Your answer must hold only the lines below from the line containing "[estimated r²SCAN+rVV10] FeNi3(100)" through the line containing "[estimated r²SCAN+rVV10] TaRu(110)", each reproduced exactly.

*** Opening of Material for this exercise ***

Estimated by a model fitted to DFT

[estimated r²SCAN+rVV10] Fm-3m K2Te(111) on Pnma BaCu2Se2(001): W_sep = 0.6 J/m^2
[estimated r²SCAN+rVV10] Ta(100) on Nb4O5(101): W_sep = 3.24 J/m^2
[estimated r²SCAN+rVV10] Fe(100) on HgF2(110) (remark: this method failed a lab check: work of separation): W_sep = 2.94 J/m^2
[estimated r²SCAN+rVV10] AlAs(110) on SrTiO3(100): W_sep = 1.03 J/m^2
[estimated r²SCAN+rVV10] TiTc(110) on Ir2Si(010): W_sep = 5.9 J/m^2
[estimated r²SCAN+rVV10] PtCoO2(01−12)/CuAu(101) interface (remark: this method has passed no lab check, and failed one on pairs that react): W_sep = 1.91 J/m^2
[estimated r²SCAN+rVV10] MoN-ended MoN(11−20)/Pt(001) interface (remark: this method has passed no lab check, and failed one on pairs that react): W_sep = 4.18 J/m^2
[estimated r²SCAN+rVV10] La3TaO7(100) on NdB3O6(10-1): W_sep = 1.04 J/m^2
[estimated r²SCAN+rVV10] Cmce Ga(001) on Cmcm AgCuS(001) (remark: this method failed a lab check: work of separation): W_sep = 1.46 J/m^2
[estimated r²SCAN+rVV10] FeNi3(100) on SnF4(001) (remark: this method failed a lab check: work of separation): W_sep = 0.86 J/m^2
[estimated r²SCAN+rVV10] Pm-3m Sr3SnO(100) on P63mc AlN(11-20) (remark: this method failed a lab check: work of separation): W_sep = 2.21 J/m^2
[estimated r²SCAN+rVV10] TaRu(110) on FeAl3Si2(001): W_sep = 4.14 J/m^2
[estimated r²SCAN+rVV10] Pm-3m YPt3(110) on C2/m Ni3Sn4(001): W_sep = 3.38 J/m^2
[estimated r²SCAN+rVV10] Nb3B2(100) on 4H SiC(10-10) (remark: this method failed a lab check: work of separation): W_sep = 3.59 J/m^2
[estimated r²SCAN+rVV10] Ni2Si(100) on Nb3Te4(10-10): W_sep = 1.98 J/m^2
[estimated r²SCAN+rVV10] LuMg(100) on Ba3P4(010) (remark: this method failed a lab check: work of separation): W_sep = 1.88 J/m^2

*** Close of Material for this exercise ***

Problem solution:
[estimated r²SCAN+rVV10] FeNi3(100) on SnF4(001) (remark: this method failed a lab check: work of separation): W_sep = 0.86 J/m^2
[estimated r²SCAN+rVV10] Pm-3m Sr3SnO(100) on P63mc AlN(11-20) (remark: this method failed a lab check: work of separation): W_sep = 2.21 J/m^2
[estimated r²SCAN+rVV10] TaRu(110) on FeAl3Si2(001): W_sep = 4.14 J/m^2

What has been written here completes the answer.